**EXERCISE**
Repeat, line for line, the entries below from the first line to the line containing "GeS2 (P42/nmc) /", counting both ends.
-- INPUT MATERIAL follows --
Simulation summary

Crystal  System  Functional  Remark  Result
unsupported (001) nanosheet comprising 4 cationic layers of m-ZrO2 (P21/c)  relaxed in-plane lattice parameters, as-cut surface areas, clean surfaces  r²SCAN+rVV10  not checked against measurements; the film left that phase as it relaxed, and what it became depends on the search  mean surface M–(μ_2-O) bond distance 1.98 Å; mean Bader charge of 2-coordinate oxygen at the surface -1.24 e; mean surface M–(μ_4-O) bond distance 2.23 Å; mean Bader charge of 4-coordinate oxygen at the surface -1.38 e
unsupported (110) nanosheet comprising 5 cationic layers of m-HfO2 (P21/c)  clean surface  r²SCAN+rVV10  not checked against measurements  average bond length of 2-fold coordinated O at the surface with the higher vacuum level 2.01 Å; mean atoms-in-molecules (AIM) charge per O atom bonded to 2 cations at the face whose vacuum level lies higher -1.25 e; average bond length of 3-fold coordinated O at the surface with the higher vacuum level 2.16 Å; mean atoms-in-molecules (AIM) charge per O atom bonded to 3 cations at the face whose vacuum level lies higher -1.34 e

DFT results

K(H3PO4)(H2PO4) (P21/c) / DFT (r2SCAN) / 1D u_rms(K) at 298 K: 0.173 Å / 1D u_rms(H) at 298 K: 0.197 Å / 1D u_rms(P) at 298 K: 0.145 Å / 1D u_rms(O) at 298 K: 0.181 Å
Na2Mg2AsP (P4mm) / DFT (r2SCAN) / 1D u_rms(Na) at 298 K: 0.179 Å / 1D u_rms(Mg) at 298 K: 0.102 Å / 1D u_rms(As) at 298 K: 0.097 Å / 1D u_rms(P) at 298 K: 0.098 Å
GeS2 (P42/nmc) / r2SCAN+rVV10 / 1D u_rms(Ge) at 298 K: 0.108 Å / 1D u_rms(S) at 298 K: 0.117 Å
Mg2VSbO6 (R3) / DFT (r2SCAN) / 1D u_rms(Mg) at 298 K: 0.071 Å / 1D u_rms(V) at 298 K: 0.057 Å / 1D u_rms(Sb) at 298 K: 0.051 Å / 1D u_rms(O) at 298 K: 0.070 Å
-- INPUT MATERIAL concluded --
**WRITTEN RESPONSE**
Simulation summary

Crystal  System  Functional  Remark  Result
unsupported (001) nanosheet comprising 4 cationic layers of m-ZrO2 (P21/c)  relaxed in-plane lattice parameters, as-cut surface areas, clean surfaces  r²SCAN+rVV10  not checked against measurements; the film left that phase as it relaxed, and what it became depends on the search  mean surface M–(μ_2-O) bond distance 1.98 Å; mean Bader charge of 2-coordinate oxygen at the surface -1.24 e; mean surface M–(μ_4-O) bond distance 2.23 Å; mean Bader charge of 4-coordinate oxygen at the surface -1.38 e
unsupported (110) nanosheet comprising 5 cationic layers of m-HfO2 (P21/c)  clean surface  r²SCAN+rVV10  not checked against measurements  average bond length of 2-fold coordinated O at the surface with the higher vacuum level 2.01 Å; mean atoms-in-molecules (AIM) charge per O atom bonded to 2 cations at the face whose vacuum level lies higher -1.25 e; average bond length of 3-fold coordinated O at the surface with the higher vacuum level 2.16 Å; mean atoms-in-molecules (AIM) charge per O atom bonded to 3 cations at the face whose vacuum level lies higher -1.34 e

DFT results

K(H3PO4)(H2PO4) (P21/c) / DFT (r2SCAN) / 1D u_rms(K) at 298 K: 0.173 Å / 1D u_rms(H) at 298 K: 0.197 Å / 1D u_rms(P) at 298 K: 0.145 Å / 1D u_rms(O) at 298 K: 0.181 Å
Na2Mg2AsP (P4mm) / DFT (r2SCAN) / 1D u_rms(Na) at 298 K: 0.179 Å / 1D u_rms(Mg) at 298 K: 0.102 Å / 1D u_rms(As) at 298 K: 0.097 Å / 1D u_rms(P) at 298 K: 0.098 Å
GeS2 (P42/nmc) / r2SCAN+rVV10 / 1D u_rms(Ge) at 298 K: 0.108 Å / 1D u_rms(S) at 298 K: 0.117 Å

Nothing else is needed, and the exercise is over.